- [Work required] Every line below that carries the word "Lattice" needs to be copied.

- [Given information]
Relaxed structures: P63/mmc Zr(10-10) on Fm-3m SrO(100)

5 cells of Zr(10-10) on 6 of SrO(100), with [2-423] along [01-3]; the film is strained by +0.6% and −5.0% in the plane and +2.1% along its normal. The learned potential PET-MAD placed the film on the substrate, for up to three pairs of terminations. DFT then relaxed up to 6 Å on each side of the interface, with the rest of the substrate held and the rest of the film rigid, and the same atoms of each slab alone.

The interface (O42Sr42Zr50), relaxed in r2SCAN+rVV10:
134
Lattice="3.6408 7.2816 0 -7.2816 7.2816 0 0 0 44.8" pbc="T T F"
Sr 0 0 7.177
Sr -3.641 3.641 7.177
Sr 0 3.641 7.177
O -1.821 5.457 7.248
O 1.819 5.457 7.248
Sr -3.641 7.282 7.177
Sr 0 7.282 7.177
O -5.462 9.098 7.248
O -1.821 9.098 7.248
O 1.819 9.098 7.248
Sr -3.641 10.922 7.177
O -1.821 12.738 7.248
O -0.001 0.001 9.729
Sr -1.82 1.822 9.727
O -3.642 3.642 9.729
O -0.001 3.642 9.729
Sr -5.461 5.463 9.727
Sr -1.82 5.463 9.727
Sr 1.821 5.463 9.727
O -3.642 7.283 9.729
O -0.001 7.283 9.729
Sr -5.461 9.104 9.727
Sr -1.82 9.104 9.727
O -3.642 10.924 9.729
Sr 0 0 12.309
O -1.82 1.82 12.309
Sr -3.641 3.641 12.309
Sr 0 3.641 12.309
O -5.461 5.461 12.309
O -1.82 5.461 12.309
O 1.82 5.461 12.309
Sr -3.641 7.282 12.309
Sr 0 7.282 12.309
O -5.461 9.102 12.309
O -1.82 9.102 12.309
Sr -3.641 10.922 12.309
O 0 0 14.883
Sr -1.82 1.82 14.883
O -3.641 3.641 14.883
O 0 3.641 14.883
Sr -5.461 5.461 14.883
Sr -1.82 5.461 14.883
Sr 1.82 5.461 14.883
O -3.641 7.282 14.883
O 0 7.282 14.883
Sr -5.461 9.102 14.883
Sr -1.82 9.102 14.883
O -3.641 10.922 14.883
Sr 0 0 17.458
O -1.82 1.82 17.458
Sr -3.641 3.641 17.458
Sr 0 3.641 17.458
O -5.461 5.461 17.458
O -1.82 5.461 17.458
O 1.82 5.461 17.458
Sr -3.641 7.282 17.458
Sr 0 7.282 17.458
O -5.461 9.102 17.458
O -1.82 9.102 17.458
Sr -3.641 10.922 17.458
Sr -5.434 5.434 20.025
Sr 1.804 5.484 19.954
O 0.001 7.281 20.037
Sr -5.487 9.129 20.026
Sr -1.803 9.079 19.954
O -3.64 10.922 19.977
Sr -1.788 1.809 20.076
O -3.588 3.643 20.07
O -0.051 3.638 20.07
Sr -1.851 5.472 20.076
O -7.205 7.303 20.068
O -3.716 7.26 20.068
O 1.863 5.495 22.273
O -1.86 9.068 22.274
Sr -3.639 10.922 22.468
Sr 0.018 3.904 22.712
Sr 0.002 7.281 22.679
Sr -3.648 7.452 22.672
Sr -0.014 10.657 22.713
Sr -3.631 14.391 22.671
O -1.619 1.765 22.885
O -2.017 5.516 22.885
O -5.468 9.308 22.912
O -1.81 12.537 22.911
Zr -1.224 1.617 25.026
Zr -2.411 5.662 25.025
Zr -5.426 9.712 25.011
Zr -1.85 12.133 25.01
Zr 0.003 7.282 25.857
Zr 2.645 5.743 26.118
Zr -2.638 8.818 26.116
Zr -0.242 4.268 26.396
Zr -5.459 7.282 26.412
Zr 0.249 10.293 26.397
Zr -3.637 10.92 28.047
Zr -1.61 6.569 28.126
Zr 1.617 7.991 28.125
Zr 0.765 2.172 28.155
Zr -4.4 5.107 28.155
Zr -1.817 3.639 29.13
Zr 1.066 5.133 29.089
Zr -1.06 9.426 29.09
Zr -4.019 8.044 29.16
Zr -3.257 13.797 29.16
Zr -0.722 1.456 30.989
Zr -2.906 5.825 30.989
Zr 0.007 7.281 30.989
Zr -5.09 10.194 30.989
Zr -2.178 11.65 30.989
Zr -0.358 4.368 31.991
Zr 2.555 5.824 31.991
Zr -5.455 7.281 31.991
Zr -2.542 8.737 31.991
Zr 0.37 10.193 31.991
Zr 0.727 2.183 33.819
Zr -4.371 5.095 33.819
Zr -1.458 6.551 33.819
Zr 1.455 8.008 33.819
Zr -3.642 10.92 33.819
Zr -1.821 3.639 34.826
Zr 1.091 5.095 34.826
Zr -4.006 8.008 34.826
Zr -1.093 9.464 34.826
Zr -3.278 13.833 34.826
Zr -0.734 1.448 36.631
Zr -2.919 5.817 36.631
Zr -0.006 7.273 36.631
Zr -5.103 10.185 36.631
Zr -2.19 11.642 36.631
Zr -0.368 4.36 37.63
Zr 2.544 5.816 37.63
Zr -5.466 7.273 37.63
Zr -2.553 8.729 37.63
Zr 0.36 10.185 37.63

The strained slab of P63/mmc Zr(10-10) alone (Zr50), relaxed in r2SCAN+rVV10:
50
Lattice="3.6408 7.2816 0 -7.2816 7.2816 0 0 0 25.6" pbc="T T F"
Zr -0.702 1.454 6.693
Zr -2.88 5.828 6.691
Zr 0.02 7.273 6.688
Zr -5.069 10.192 6.687
Zr -2.166 11.644 6.691
Zr -0.325 4.369 7.63
Zr 2.582 5.828 7.632
Zr -5.422 7.282 7.637
Zr -2.512 8.741 7.628
Zr 0.399 10.197 7.636
Zr 0.731 2.17 9.469
Zr -4.369 5.081 9.469
Zr -1.455 6.538 9.466
Zr 1.457 7.995 9.467
Zr -3.641 10.907 9.469
Zr -1.814 3.627 10.48
Zr 1.098 5.084 10.48
Zr -3.999 7.995 10.479
Zr -1.087 9.452 10.48
Zr -3.271 13.822 10.479
Zr -0.721 1.444 12.31
Zr -2.905 5.813 12.31
Zr 0.007 7.269 12.31
Zr -5.09 10.182 12.31
Zr -2.177 11.638 12.31
Zr -0.357 4.356 13.312
Zr 2.556 5.812 13.312
Zr -5.454 7.269 13.312
Zr -2.542 8.725 13.312
Zr 0.371 10.181 13.312
Zr 0.727 2.171 15.14
Zr -4.37 5.083 15.14
Zr -1.457 6.539 15.14
Zr 1.455 7.996 15.14
Zr -3.642 10.908 15.14
Zr -1.821 3.627 16.146
Zr 1.092 5.083 16.146
Zr -4.005 7.996 16.146
Zr -1.092 9.452 16.146
Zr -3.277 13.821 16.146
Zr -0.733 1.436 17.952
Zr -2.918 5.805 17.952
Zr -0.005 7.261 17.952
Zr -5.102 10.174 17.952
Zr -2.19 11.63 17.952
Zr -0.368 4.348 18.951
Zr 2.545 5.804 18.951
Zr -5.465 7.261 18.951
Zr -2.552 8.717 18.951
Zr 0.36 10.173 18.951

- [Result of this task]
Lattice="3.6408 7.2816 0 -7.2816 7.2816 0 0 0 44.8" pbc="T T F"
Lattice="3.6408 7.2816 0 -7.2816 7.2816 0 0 0 25.6" pbc="T T F"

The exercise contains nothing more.